**Exercise details:**
Search the entries below for "atoms". Report each line where it occurs.

Provided data below:

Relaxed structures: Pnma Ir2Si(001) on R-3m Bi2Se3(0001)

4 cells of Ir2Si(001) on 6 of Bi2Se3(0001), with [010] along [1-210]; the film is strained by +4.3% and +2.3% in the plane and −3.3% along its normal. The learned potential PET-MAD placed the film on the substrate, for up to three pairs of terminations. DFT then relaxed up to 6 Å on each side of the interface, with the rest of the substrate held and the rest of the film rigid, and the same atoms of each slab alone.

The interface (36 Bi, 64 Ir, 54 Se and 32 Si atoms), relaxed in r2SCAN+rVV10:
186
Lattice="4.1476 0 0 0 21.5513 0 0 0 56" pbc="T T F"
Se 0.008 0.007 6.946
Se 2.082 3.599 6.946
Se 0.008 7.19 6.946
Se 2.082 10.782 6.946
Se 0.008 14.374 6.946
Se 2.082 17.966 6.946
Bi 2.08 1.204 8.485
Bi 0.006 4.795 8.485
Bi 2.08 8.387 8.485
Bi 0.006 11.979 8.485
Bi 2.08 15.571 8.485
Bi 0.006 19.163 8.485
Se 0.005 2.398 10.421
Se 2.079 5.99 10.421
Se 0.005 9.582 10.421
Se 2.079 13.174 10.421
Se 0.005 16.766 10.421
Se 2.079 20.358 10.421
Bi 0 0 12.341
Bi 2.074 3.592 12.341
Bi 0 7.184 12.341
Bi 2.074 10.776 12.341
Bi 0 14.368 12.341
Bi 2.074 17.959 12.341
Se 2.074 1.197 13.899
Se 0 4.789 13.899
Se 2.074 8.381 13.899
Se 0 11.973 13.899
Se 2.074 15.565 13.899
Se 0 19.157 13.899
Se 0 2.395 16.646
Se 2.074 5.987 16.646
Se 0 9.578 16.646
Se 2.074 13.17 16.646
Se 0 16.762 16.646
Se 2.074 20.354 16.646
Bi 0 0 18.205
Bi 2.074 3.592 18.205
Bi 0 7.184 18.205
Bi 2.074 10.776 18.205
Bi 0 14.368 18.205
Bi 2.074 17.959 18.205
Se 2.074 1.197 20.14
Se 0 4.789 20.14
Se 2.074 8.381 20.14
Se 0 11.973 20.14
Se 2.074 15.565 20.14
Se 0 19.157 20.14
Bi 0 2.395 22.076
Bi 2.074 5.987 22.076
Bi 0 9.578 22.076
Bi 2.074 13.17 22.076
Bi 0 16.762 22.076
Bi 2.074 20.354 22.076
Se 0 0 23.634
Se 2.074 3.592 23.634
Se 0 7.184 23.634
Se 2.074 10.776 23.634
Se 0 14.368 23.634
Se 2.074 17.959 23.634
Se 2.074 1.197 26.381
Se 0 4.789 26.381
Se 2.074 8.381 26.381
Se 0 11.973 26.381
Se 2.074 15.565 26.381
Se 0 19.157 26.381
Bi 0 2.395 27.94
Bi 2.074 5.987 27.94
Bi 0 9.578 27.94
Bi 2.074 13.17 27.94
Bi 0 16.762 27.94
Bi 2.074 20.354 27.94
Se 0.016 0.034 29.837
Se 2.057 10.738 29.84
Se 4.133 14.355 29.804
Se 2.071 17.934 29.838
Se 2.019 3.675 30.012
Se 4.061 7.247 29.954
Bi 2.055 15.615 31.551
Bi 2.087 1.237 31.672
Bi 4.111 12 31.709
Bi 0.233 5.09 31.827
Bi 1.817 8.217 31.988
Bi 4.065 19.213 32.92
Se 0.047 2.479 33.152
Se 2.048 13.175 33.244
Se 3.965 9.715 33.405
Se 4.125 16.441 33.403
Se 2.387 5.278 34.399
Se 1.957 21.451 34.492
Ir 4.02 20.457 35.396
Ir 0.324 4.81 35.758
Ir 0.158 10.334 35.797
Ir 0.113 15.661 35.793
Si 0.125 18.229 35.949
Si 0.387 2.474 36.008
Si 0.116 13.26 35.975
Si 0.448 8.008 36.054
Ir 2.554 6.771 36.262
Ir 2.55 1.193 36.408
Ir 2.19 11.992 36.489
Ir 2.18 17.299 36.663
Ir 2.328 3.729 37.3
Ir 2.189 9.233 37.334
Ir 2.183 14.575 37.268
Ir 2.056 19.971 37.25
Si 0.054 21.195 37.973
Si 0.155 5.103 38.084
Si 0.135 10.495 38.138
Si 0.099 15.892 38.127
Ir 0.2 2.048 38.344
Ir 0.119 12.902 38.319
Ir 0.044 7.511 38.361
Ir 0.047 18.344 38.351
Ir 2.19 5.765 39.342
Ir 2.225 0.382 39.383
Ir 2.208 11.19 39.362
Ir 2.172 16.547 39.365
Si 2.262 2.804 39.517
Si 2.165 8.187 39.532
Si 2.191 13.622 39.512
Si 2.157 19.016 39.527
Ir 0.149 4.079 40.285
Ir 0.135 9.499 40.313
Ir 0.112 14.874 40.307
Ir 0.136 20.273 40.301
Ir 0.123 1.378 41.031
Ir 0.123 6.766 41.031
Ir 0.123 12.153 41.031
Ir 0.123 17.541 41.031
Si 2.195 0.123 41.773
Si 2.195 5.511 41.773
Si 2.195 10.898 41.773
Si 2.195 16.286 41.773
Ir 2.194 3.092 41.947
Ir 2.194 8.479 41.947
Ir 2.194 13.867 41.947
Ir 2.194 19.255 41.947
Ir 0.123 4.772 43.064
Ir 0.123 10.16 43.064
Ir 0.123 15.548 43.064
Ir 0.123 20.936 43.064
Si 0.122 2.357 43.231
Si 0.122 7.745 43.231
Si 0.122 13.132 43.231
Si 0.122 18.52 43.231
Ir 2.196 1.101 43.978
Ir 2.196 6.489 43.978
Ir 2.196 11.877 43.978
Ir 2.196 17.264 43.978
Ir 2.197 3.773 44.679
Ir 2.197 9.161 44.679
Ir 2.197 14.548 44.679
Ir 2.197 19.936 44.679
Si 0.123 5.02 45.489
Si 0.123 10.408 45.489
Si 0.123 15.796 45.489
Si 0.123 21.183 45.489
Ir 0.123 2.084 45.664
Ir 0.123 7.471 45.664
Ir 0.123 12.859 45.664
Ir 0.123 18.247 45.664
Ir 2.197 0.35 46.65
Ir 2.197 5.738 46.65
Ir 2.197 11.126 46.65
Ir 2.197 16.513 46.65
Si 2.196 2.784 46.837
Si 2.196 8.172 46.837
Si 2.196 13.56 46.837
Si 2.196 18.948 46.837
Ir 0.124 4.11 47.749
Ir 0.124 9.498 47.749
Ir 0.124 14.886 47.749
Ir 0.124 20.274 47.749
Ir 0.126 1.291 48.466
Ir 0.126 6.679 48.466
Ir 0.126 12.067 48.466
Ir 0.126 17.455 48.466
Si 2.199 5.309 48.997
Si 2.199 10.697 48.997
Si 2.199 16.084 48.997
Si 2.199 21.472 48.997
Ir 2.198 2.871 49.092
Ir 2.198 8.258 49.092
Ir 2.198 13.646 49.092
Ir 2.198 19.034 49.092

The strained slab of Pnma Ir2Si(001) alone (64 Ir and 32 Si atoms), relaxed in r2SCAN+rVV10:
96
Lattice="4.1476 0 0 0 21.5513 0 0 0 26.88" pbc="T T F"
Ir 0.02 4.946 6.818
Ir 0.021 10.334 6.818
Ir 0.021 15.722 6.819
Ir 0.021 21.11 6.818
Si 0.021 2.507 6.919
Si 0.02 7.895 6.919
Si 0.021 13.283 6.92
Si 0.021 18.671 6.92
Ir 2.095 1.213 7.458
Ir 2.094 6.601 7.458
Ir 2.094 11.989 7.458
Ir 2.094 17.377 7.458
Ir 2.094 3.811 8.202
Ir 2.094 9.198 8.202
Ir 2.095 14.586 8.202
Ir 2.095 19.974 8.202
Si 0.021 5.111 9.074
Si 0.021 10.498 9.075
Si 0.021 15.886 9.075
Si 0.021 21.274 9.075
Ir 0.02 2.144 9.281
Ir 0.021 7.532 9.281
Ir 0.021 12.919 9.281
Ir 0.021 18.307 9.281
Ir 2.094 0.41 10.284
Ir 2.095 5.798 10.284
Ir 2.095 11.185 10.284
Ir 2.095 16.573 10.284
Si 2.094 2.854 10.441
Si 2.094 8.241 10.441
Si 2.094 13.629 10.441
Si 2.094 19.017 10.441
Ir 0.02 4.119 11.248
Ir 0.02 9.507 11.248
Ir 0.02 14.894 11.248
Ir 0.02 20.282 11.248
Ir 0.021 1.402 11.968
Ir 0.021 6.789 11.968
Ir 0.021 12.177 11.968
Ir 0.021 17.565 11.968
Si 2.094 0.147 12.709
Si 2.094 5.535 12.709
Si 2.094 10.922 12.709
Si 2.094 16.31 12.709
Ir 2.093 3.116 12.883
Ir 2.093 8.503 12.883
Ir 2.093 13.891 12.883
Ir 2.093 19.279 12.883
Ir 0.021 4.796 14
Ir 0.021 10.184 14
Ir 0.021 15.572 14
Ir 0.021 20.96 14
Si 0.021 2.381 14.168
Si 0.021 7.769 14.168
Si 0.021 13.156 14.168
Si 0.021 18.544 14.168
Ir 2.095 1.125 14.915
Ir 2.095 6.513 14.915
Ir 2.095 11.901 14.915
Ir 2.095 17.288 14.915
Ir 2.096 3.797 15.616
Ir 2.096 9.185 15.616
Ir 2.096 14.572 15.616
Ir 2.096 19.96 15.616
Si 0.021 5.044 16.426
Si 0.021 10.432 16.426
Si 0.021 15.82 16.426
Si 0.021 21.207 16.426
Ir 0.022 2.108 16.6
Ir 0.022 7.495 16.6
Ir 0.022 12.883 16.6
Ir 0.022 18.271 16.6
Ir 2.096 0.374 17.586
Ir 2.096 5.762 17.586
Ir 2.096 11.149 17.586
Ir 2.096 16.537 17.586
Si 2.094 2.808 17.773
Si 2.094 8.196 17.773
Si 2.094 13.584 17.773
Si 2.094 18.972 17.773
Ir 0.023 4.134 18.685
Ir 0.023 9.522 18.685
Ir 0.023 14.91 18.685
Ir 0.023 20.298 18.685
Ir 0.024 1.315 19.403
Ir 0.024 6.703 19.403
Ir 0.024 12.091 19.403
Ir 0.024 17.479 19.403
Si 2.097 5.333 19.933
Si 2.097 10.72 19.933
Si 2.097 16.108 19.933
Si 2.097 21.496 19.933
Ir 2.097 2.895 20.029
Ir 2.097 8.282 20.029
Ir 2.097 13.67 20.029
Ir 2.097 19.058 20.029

End of Provided data.

**Expected output:**
4 cells of Ir2Si(001) on 6 of Bi2Se3(0001), with [010] along [1-210]; the film is strained by +4.3% and +2.3% in the plane and −3.3% along its normal. The learned potential PET-MAD placed the film on the substrate, for up to three pairs of terminations. DFT then relaxed up to 6 Å on each side of the interface, with the rest of the substrate held and the rest of the film rigid, and the same atoms of each slab alone.
The interface (36 Bi, 64 Ir, 54 Se and 32 Si atoms), relaxed in r2SCAN+rVV10:
The strained slab of Pnma Ir2Si(001) alone (64 Ir and 32 Si atoms), relaxed in r2SCAN+rVV10:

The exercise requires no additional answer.